**Required action**: The answer must be every line of the records below that holds the word "tetragonal".

**Material to process**:
1. NaGdCu2F8 (I422): hybrid DFT (HSE06) free path beyond which half of the heat is carried at 300 K by the Boltzmann equation in HSE06 11.3 nm, share of the heat-carrying phonons' scattering that is by four-phonon collisions at 300 K by the Boltzmann equation in HSE06 19.8 %
2. monoclinic manganese(IV) selenite (Mn(SeO3)2) (P21/c, no. 14): hybrid DFT (HSE06) free path beyond which half of the heat is carried at 300 K by the Boltzmann equation in HSE06 70.1 nm, share of the heat-carrying phonons' scattering that is by four-phonon collisions at 300 K by the Boltzmann equation in HSE06 8.5 %, share of the lattice thermal conductivity in HSE06 at 300 K that is left in grains of 50 nm 46.2 %
3. tetragonal SrCrF4 (I4/mcm, no. 140): hybrid DFT (HSE06) free path beyond which half of the heat is carried at 300 K by the Boltzmann equation in HSE06 24.1 nm, share of the heat-carrying phonons' scattering that is by four-phonon collisions at 300 K by the Boltzmann equation in HSE06 11.7 %
4. orthorhombic Gd5Y3O12 (I212121, no. 24): hybrid DFT (HSE06) free path beyond which half of the heat is carried at 300 K by the Boltzmann equation in HSE06 131.4 nm, share of the heat-carrying phonons' scattering that is by four-phonon collisions at 300 K by the Boltzmann equation in HSE06 2.0 %
5. GaCrSbO6 (P42nm): hybrid DFT (HSE06) free path beyond which half of the heat is carried at 300 K by the Boltzmann equation in HSE06 43.4 nm, share of the heat-carrying phonons' scattering that is by four-phonon collisions at 300 K by the Boltzmann equation in HSE06 2.9 %
6. tetragonal HfTe4 (P4/mcc, no. 124): hybrid DFT (HSE06) free path beyond which half of the heat is carried at 300 K by the Boltzmann equation in HSE06 48.8 nm, share of the heat-carrying phonons' scattering that is by four-phonon collisions at 300 K by the Boltzmann equation in HSE06 2.8 %
7. rhombohedral Sc3MoO6 (R-3, no. 148): hybrid DFT (HSE06) free path beyond which half of the heat is carried at 300 K by the Boltzmann equation in HSE06 62.3 nm, share of the heat-carrying phonons' scattering that is by four-phonon collisions at 300 K by the Boltzmann equation in HSE06 2.5 %, rise in the lattice thermal conductivity in HSE06 at 300 K with one isotope of each element 1.18 %
8. PtVO4 (I41md): hybrid DFT (HSE06) free path beyond which half of the heat is carried at 300 K by the Boltzmann equation in HSE06 91.0 nm, share of the heat-carrying phonons' scattering that is by four-phonon collisions at 300 K by the Boltzmann equation in HSE06 5.0 %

**Finished task**:
3. tetragonal SrCrF4 (I4/mcm, no. 140): hybrid DFT (HSE06) free path beyond which half of the heat is carried at 300 K by the Boltzmann equation in HSE06 24.1 nm, share of the heat-carrying phonons' scattering that is by four-phonon collisions at 300 K by the Boltzmann equation in HSE06 11.7 %
6. tetragonal HfTe4 (P4/mcc, no. 124): hybrid DFT (HSE06) free path beyond which half of the heat is carried at 300 K by the Boltzmann equation in HSE06 48.8 nm, share of the heat-carrying phonons' scattering that is by four-phonon collisions at 300 K by the Boltzmann equation in HSE06 2.8 %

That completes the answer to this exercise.